* [The problem]:
When you reach the line that contains "Si (Sc_Si), charge" in the data below, start reproducing lines exactly, and stop after the line that contains "Ga (Zn_Ga), charge".

* [Excerpted data]:
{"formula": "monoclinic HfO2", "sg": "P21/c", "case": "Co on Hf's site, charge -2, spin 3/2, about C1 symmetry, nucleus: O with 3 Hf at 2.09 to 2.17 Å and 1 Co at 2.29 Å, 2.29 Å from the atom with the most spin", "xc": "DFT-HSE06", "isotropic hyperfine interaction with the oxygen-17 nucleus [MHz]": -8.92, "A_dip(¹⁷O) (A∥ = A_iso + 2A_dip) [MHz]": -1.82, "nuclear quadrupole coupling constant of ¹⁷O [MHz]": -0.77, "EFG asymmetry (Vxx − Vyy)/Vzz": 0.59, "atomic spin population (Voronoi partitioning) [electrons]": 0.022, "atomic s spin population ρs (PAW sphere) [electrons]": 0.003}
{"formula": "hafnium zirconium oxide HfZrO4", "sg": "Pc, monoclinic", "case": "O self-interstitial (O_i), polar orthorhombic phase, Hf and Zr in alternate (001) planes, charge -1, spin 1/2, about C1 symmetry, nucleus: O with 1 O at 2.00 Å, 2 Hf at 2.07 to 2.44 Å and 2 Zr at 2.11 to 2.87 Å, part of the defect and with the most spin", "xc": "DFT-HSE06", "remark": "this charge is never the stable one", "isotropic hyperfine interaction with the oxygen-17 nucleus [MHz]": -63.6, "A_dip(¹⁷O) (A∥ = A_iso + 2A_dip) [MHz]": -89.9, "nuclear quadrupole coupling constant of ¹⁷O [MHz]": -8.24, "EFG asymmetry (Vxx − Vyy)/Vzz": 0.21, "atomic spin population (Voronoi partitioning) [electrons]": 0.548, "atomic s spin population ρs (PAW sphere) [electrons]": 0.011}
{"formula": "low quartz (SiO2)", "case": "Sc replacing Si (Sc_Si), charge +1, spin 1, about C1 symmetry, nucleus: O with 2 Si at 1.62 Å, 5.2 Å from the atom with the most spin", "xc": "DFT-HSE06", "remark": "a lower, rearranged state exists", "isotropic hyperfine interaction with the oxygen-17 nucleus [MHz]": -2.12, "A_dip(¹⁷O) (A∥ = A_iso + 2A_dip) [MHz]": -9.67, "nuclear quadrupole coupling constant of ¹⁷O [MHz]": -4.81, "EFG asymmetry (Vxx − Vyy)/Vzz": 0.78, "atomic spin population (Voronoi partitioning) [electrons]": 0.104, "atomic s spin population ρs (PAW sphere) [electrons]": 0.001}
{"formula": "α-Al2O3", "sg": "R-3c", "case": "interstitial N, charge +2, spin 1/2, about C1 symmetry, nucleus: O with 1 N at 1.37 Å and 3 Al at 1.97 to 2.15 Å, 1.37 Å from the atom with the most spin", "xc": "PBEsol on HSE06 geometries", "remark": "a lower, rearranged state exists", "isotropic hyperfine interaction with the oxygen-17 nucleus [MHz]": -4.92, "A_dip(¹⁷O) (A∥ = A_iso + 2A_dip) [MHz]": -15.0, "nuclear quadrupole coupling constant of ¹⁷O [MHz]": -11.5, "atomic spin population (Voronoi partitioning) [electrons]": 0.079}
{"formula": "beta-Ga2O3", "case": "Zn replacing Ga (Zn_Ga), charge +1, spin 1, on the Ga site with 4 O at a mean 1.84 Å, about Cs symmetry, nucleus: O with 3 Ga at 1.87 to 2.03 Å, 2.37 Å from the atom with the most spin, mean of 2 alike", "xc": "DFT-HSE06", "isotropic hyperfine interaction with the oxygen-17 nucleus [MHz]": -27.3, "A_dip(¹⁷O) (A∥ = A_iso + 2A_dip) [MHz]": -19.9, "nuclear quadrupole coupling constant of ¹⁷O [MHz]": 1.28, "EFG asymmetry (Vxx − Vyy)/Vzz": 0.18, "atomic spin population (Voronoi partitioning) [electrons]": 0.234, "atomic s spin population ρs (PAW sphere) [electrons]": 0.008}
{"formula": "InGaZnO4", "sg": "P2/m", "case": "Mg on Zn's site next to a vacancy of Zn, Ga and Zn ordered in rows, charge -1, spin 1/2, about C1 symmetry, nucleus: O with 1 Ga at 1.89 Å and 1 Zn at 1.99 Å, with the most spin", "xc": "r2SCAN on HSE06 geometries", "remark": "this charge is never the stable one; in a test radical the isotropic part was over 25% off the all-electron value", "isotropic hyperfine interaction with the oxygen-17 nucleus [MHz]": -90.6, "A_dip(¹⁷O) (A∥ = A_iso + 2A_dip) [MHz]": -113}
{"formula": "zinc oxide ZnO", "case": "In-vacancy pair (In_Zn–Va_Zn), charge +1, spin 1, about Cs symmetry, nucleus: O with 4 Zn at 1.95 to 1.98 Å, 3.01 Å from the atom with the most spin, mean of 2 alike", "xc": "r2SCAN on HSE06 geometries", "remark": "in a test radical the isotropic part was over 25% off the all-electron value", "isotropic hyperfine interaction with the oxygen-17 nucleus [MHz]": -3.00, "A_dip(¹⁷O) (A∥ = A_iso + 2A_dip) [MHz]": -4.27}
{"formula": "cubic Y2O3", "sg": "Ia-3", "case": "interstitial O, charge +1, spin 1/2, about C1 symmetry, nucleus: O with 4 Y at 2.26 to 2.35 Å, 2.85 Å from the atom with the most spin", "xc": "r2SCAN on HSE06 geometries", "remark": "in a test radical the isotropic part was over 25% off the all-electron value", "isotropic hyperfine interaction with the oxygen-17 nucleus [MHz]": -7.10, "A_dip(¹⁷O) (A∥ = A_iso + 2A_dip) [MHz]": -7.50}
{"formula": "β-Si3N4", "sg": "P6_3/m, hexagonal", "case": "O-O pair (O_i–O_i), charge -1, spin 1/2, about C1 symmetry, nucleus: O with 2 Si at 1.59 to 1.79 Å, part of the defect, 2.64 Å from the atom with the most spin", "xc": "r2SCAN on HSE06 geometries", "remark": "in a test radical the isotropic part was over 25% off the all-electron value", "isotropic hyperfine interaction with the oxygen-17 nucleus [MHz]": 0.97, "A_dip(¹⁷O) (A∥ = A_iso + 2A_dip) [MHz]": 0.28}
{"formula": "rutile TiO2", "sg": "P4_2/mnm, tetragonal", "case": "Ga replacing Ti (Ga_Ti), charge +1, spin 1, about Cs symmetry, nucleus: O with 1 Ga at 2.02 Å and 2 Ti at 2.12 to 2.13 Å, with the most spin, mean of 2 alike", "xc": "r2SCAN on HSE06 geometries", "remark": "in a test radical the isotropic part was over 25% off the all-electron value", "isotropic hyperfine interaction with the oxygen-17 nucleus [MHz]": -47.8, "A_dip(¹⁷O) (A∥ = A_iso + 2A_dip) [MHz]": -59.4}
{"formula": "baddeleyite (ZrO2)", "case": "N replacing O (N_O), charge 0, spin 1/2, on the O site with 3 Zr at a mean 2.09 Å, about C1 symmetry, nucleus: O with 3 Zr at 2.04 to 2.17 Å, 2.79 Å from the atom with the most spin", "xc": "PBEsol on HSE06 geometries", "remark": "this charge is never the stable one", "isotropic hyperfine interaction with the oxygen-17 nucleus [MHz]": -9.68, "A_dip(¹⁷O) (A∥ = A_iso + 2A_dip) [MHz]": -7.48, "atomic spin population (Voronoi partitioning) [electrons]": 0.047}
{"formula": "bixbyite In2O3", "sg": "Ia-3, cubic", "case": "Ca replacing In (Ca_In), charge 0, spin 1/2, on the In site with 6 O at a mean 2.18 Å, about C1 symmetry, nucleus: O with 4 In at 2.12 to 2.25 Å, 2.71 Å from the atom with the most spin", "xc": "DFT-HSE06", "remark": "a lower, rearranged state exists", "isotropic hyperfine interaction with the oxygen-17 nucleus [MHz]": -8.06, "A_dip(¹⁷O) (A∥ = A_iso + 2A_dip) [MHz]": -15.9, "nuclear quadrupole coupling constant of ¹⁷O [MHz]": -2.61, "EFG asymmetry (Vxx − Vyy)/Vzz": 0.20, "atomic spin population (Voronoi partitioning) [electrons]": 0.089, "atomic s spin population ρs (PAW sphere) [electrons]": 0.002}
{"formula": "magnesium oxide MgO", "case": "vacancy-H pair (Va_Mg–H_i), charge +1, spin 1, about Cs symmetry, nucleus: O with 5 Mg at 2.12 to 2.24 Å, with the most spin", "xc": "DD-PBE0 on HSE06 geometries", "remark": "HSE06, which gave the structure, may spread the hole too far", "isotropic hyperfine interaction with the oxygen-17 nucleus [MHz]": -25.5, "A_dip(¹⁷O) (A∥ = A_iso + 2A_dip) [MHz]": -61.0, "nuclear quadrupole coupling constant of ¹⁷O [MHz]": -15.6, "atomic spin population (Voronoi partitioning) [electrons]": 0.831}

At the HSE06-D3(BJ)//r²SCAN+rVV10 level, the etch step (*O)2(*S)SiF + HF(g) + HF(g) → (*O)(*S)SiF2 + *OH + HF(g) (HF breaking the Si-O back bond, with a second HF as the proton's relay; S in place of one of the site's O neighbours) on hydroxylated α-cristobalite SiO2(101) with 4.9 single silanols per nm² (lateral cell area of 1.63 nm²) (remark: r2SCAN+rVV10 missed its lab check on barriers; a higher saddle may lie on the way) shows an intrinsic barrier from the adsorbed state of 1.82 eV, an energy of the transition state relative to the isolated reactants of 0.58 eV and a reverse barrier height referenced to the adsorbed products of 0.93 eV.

* [Result]:
{"formula": "low quartz (SiO2)", "case": "Sc replacing Si (Sc_Si), charge +1, spin 1, about C1 symmetry, nucleus: O with 2 Si at 1.62 Å, 5.2 Å from the atom with the most spin", "xc": "DFT-HSE06", "remark": "a lower, rearranged state exists", "isotropic hyperfine interaction with the oxygen-17 nucleus [MHz]": -2.12, "A_dip(¹⁷O) (A∥ = A_iso + 2A_dip) [MHz]": -9.67, "nuclear quadrupole coupling constant of ¹⁷O [MHz]": -4.81, "EFG asymmetry (Vxx − Vyy)/Vzz": 0.78, "atomic spin population (Voronoi partitioning) [electrons]": 0.104, "atomic s spin population ρs (PAW sphere) [electrons]": 0.001}
{"formula": "α-Al2O3", "sg": "R-3c", "case": "interstitial N, charge +2, spin 1/2, about C1 symmetry, nucleus: O with 1 N at 1.37 Å and 3 Al at 1.97 to 2.15 Å, 1.37 Å from the atom with the most spin", "xc": "PBEsol on HSE06 geometries", "remark": "a lower, rearranged state exists", "isotropic hyperfine interaction with the oxygen-17 nucleus [MHz]": -4.92, "A_dip(¹⁷O) (A∥ = A_iso + 2A_dip) [MHz]": -15.0, "nuclear quadrupole coupling constant of ¹⁷O [MHz]": -11.5, "atomic spin population (Voronoi partitioning) [electrons]": 0.079}
{"formula": "beta-Ga2O3", "case": "Zn replacing Ga (Zn_Ga), charge +1, spin 1, on the Ga site with 4 O at a mean 1.84 Å, about Cs symmetry, nucleus: O with 3 Ga at 1.87 to 2.03 Å, 2.37 Å from the atom with the most spin, mean of 2 alike", "xc": "DFT-HSE06", "isotropic hyperfine interaction with the oxygen-17 nucleus [MHz]": -27.3, "A_dip(¹⁷O) (A∥ = A_iso + 2A_dip) [MHz]": -19.9, "nuclear quadrupole coupling constant of ¹⁷O [MHz]": 1.28, "EFG asymmetry (Vxx − Vyy)/Vzz": 0.18, "atomic spin population (Voronoi partitioning) [electrons]": 0.234, "atomic s spin population ρs (PAW sphere) [electrons]": 0.008}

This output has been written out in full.